- Exercise:
Isolate every line in the data with the string "What" and copy it.

- Information:
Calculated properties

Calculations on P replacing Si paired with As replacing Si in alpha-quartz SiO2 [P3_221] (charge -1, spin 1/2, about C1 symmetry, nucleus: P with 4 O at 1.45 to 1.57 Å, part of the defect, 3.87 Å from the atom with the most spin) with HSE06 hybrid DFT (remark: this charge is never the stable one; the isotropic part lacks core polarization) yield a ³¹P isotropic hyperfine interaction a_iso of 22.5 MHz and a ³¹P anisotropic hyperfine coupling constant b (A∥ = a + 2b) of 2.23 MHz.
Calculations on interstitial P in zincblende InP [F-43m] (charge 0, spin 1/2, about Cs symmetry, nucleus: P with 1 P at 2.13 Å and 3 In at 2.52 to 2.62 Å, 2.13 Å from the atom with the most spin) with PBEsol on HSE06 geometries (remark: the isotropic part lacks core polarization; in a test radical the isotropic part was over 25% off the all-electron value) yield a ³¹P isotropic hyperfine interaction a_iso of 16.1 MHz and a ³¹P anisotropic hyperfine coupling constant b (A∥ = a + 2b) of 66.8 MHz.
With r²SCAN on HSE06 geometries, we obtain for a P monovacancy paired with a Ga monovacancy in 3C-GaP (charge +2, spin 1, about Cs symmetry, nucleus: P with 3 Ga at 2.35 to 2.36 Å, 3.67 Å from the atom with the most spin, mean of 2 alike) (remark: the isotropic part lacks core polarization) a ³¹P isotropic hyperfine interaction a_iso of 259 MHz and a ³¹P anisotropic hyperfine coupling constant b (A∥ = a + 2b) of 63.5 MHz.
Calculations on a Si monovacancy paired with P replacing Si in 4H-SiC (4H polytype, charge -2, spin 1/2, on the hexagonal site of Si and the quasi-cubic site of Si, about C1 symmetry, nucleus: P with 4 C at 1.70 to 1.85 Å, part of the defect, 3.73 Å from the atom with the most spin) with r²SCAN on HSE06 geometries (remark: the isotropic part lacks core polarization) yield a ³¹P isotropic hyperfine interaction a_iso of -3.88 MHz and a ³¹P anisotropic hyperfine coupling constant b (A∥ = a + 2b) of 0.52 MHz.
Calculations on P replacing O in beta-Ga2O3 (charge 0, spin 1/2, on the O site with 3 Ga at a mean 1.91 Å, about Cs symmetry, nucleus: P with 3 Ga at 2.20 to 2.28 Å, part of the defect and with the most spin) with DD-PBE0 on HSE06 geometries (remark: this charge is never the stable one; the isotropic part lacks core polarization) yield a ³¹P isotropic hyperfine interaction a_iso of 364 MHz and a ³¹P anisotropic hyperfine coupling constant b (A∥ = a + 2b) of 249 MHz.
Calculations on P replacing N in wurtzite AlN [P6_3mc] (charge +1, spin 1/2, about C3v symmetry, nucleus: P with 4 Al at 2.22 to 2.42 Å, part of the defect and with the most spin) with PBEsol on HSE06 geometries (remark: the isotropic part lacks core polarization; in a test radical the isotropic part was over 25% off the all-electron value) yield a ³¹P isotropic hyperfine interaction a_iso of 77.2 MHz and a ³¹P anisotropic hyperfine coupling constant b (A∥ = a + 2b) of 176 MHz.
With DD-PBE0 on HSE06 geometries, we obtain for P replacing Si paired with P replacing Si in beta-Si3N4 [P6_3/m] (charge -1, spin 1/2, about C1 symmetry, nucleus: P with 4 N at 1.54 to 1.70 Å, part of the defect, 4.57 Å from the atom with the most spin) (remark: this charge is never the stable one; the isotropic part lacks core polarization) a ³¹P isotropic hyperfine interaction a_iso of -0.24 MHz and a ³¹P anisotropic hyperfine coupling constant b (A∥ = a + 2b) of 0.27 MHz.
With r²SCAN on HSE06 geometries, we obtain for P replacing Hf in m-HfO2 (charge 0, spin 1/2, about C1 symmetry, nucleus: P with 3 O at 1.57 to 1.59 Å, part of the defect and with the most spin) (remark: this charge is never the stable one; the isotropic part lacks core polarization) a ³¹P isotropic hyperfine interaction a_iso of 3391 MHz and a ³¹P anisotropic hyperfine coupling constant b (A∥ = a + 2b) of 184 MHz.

* * *

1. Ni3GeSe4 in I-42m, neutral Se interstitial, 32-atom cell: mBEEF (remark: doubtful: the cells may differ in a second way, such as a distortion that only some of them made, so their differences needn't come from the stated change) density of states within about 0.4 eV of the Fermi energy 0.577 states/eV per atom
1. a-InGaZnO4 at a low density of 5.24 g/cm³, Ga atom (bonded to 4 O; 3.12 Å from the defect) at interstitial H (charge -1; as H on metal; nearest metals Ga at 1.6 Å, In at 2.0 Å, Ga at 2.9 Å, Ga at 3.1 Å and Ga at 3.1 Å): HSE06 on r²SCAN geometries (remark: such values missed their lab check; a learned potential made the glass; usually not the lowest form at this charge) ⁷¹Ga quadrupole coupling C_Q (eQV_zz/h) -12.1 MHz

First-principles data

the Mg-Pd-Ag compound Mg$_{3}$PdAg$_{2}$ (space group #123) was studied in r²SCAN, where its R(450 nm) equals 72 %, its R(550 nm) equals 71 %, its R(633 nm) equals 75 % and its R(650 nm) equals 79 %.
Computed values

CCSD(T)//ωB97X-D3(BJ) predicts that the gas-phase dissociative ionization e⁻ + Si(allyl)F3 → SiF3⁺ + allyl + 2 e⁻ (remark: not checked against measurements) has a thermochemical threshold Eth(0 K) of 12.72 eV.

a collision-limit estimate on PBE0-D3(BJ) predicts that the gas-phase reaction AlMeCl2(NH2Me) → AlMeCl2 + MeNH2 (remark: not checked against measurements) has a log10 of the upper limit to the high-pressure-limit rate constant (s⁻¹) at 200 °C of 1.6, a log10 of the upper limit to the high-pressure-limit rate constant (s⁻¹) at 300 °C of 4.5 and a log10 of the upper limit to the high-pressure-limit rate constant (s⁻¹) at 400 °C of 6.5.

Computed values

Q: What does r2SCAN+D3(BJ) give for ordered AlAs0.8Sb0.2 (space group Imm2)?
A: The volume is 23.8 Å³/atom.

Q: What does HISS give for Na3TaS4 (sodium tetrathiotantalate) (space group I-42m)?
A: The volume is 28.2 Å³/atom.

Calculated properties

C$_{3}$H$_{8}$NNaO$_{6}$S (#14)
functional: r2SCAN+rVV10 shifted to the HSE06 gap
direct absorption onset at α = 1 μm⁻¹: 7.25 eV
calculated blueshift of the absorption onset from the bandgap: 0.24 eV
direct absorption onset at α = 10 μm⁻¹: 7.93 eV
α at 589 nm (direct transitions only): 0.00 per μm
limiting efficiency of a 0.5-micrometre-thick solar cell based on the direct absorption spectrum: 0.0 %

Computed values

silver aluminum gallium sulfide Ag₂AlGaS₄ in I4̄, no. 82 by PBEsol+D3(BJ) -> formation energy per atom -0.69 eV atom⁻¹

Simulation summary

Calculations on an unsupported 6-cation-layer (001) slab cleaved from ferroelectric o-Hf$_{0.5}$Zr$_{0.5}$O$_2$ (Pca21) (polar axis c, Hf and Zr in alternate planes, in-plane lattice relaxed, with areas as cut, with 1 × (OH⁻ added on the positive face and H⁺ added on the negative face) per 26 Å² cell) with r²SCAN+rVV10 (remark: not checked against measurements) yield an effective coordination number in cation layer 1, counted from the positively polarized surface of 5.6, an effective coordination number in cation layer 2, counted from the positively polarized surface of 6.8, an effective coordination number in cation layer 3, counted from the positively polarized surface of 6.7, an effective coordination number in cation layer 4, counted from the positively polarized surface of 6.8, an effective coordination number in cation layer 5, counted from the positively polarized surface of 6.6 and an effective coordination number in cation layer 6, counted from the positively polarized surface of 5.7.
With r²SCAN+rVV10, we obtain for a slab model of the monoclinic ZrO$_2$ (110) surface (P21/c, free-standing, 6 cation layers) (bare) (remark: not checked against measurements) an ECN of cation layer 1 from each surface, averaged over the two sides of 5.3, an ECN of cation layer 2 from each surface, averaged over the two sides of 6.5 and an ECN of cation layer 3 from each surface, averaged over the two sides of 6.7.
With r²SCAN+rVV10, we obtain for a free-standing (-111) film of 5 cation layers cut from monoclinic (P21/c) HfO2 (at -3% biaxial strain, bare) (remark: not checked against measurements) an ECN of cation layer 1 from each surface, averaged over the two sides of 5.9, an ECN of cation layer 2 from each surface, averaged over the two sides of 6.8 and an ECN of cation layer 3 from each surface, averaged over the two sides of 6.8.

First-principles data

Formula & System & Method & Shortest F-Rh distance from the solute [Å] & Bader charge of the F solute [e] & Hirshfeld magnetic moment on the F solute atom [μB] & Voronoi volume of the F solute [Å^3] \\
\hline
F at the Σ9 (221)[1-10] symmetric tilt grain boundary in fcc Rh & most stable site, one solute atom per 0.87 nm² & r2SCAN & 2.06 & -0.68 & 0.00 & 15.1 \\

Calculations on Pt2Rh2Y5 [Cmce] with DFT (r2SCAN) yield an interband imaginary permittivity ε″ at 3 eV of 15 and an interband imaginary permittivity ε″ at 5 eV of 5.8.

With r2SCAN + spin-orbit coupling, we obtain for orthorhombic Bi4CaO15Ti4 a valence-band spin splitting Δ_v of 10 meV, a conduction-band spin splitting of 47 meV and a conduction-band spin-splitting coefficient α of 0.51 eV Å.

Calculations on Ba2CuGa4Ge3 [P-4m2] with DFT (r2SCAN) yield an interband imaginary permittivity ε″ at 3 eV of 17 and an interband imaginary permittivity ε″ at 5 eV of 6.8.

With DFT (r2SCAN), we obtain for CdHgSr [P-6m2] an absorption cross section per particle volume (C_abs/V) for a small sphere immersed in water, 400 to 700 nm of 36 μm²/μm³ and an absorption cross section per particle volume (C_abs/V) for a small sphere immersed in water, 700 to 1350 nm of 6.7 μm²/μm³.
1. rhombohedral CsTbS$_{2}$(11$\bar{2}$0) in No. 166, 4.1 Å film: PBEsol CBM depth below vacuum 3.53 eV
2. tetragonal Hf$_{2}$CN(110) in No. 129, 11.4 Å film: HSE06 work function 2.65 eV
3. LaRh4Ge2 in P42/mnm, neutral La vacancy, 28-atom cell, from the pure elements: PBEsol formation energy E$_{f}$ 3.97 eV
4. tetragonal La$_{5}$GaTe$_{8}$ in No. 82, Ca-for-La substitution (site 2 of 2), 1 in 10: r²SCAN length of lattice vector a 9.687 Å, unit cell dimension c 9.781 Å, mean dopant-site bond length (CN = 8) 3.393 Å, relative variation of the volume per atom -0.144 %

- Task solution:
Q: What does r2SCAN+D3(BJ) give for ordered AlAs0.8Sb0.2 (space group Imm2)?
Q: What does HISS give for Na3TaS4 (sodium tetrathiotantalate) (space group I-42m)?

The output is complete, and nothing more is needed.